Instructions for the task = Search the records for the string "predictions". Copy each line where it occurs.

(Saved entries)

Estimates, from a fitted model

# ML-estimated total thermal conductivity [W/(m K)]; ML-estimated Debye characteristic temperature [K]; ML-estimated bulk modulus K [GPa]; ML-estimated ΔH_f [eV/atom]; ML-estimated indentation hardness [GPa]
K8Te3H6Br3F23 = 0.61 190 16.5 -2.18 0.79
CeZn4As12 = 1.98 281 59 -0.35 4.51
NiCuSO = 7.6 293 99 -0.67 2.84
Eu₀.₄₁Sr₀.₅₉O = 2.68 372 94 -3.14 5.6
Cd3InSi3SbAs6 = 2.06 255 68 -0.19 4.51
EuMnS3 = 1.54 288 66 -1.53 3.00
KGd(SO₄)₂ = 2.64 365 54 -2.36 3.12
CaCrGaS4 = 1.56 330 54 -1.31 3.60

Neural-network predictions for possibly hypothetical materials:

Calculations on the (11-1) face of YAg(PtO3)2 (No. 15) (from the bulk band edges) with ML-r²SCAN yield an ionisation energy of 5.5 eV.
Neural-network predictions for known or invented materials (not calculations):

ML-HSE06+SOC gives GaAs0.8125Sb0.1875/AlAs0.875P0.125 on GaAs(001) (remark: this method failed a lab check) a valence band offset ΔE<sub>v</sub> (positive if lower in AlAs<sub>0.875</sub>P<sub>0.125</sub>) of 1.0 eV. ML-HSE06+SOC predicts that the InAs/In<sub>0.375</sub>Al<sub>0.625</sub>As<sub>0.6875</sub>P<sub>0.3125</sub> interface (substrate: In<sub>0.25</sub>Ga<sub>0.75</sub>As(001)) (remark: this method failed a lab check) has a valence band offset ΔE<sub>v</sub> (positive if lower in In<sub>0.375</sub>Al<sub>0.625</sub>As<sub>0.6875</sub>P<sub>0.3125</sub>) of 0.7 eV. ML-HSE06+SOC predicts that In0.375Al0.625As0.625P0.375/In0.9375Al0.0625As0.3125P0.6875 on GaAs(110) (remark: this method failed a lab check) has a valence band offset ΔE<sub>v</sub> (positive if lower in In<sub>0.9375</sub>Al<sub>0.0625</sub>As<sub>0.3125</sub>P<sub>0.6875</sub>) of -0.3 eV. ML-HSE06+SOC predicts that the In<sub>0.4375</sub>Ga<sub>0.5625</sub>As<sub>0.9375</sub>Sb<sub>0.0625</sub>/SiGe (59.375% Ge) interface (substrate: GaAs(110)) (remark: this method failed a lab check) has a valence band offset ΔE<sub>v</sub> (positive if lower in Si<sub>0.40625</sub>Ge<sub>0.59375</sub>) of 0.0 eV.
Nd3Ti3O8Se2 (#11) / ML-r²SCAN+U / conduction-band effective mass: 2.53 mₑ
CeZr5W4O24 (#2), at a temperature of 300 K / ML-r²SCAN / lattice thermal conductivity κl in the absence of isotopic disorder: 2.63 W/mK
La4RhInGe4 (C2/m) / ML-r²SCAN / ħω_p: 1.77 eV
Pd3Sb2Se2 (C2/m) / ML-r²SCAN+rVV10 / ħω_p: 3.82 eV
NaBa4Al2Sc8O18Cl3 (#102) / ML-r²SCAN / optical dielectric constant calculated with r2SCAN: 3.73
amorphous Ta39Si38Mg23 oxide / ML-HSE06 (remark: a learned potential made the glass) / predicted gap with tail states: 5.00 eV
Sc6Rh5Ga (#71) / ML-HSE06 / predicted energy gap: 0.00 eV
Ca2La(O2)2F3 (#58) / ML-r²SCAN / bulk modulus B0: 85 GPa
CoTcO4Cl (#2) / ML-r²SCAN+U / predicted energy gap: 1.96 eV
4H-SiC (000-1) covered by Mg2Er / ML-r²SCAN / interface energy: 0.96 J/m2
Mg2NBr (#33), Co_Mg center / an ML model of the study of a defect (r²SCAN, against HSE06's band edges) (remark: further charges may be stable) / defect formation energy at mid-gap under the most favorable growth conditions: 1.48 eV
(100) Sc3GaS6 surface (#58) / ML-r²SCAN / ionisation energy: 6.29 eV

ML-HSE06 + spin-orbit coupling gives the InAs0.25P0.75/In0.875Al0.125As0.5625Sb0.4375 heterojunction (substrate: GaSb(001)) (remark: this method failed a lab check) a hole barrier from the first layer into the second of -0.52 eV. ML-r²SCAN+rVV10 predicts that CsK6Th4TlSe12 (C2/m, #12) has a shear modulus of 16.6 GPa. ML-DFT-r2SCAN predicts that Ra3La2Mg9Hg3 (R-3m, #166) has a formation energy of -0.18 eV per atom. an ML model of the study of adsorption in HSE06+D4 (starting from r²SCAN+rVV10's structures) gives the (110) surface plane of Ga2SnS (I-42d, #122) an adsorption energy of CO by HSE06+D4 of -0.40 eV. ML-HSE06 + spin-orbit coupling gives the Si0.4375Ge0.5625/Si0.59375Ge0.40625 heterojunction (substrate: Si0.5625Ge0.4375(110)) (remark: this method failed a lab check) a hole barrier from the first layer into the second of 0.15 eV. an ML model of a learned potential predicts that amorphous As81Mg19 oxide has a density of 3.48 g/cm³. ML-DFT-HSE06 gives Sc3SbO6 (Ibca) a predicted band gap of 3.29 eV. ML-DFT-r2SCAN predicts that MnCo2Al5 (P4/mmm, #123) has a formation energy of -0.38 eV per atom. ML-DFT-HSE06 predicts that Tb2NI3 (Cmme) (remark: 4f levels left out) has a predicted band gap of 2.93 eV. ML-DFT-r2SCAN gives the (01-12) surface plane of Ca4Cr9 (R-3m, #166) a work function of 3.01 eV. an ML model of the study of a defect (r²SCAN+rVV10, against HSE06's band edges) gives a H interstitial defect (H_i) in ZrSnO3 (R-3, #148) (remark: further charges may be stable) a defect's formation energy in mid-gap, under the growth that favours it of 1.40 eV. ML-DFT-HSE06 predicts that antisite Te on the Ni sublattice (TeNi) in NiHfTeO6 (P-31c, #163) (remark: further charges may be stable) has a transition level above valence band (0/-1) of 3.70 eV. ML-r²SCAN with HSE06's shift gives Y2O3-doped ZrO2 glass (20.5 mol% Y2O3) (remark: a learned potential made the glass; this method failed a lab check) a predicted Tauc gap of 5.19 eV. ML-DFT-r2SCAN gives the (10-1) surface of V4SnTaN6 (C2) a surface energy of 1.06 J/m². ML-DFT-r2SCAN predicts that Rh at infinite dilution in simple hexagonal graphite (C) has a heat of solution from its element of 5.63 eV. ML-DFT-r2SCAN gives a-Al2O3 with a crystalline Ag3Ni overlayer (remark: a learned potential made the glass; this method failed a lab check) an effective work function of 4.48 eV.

Answer below =
Neural-network predictions for possibly hypothetical materials:
Neural-network predictions for known or invented materials (not calculations):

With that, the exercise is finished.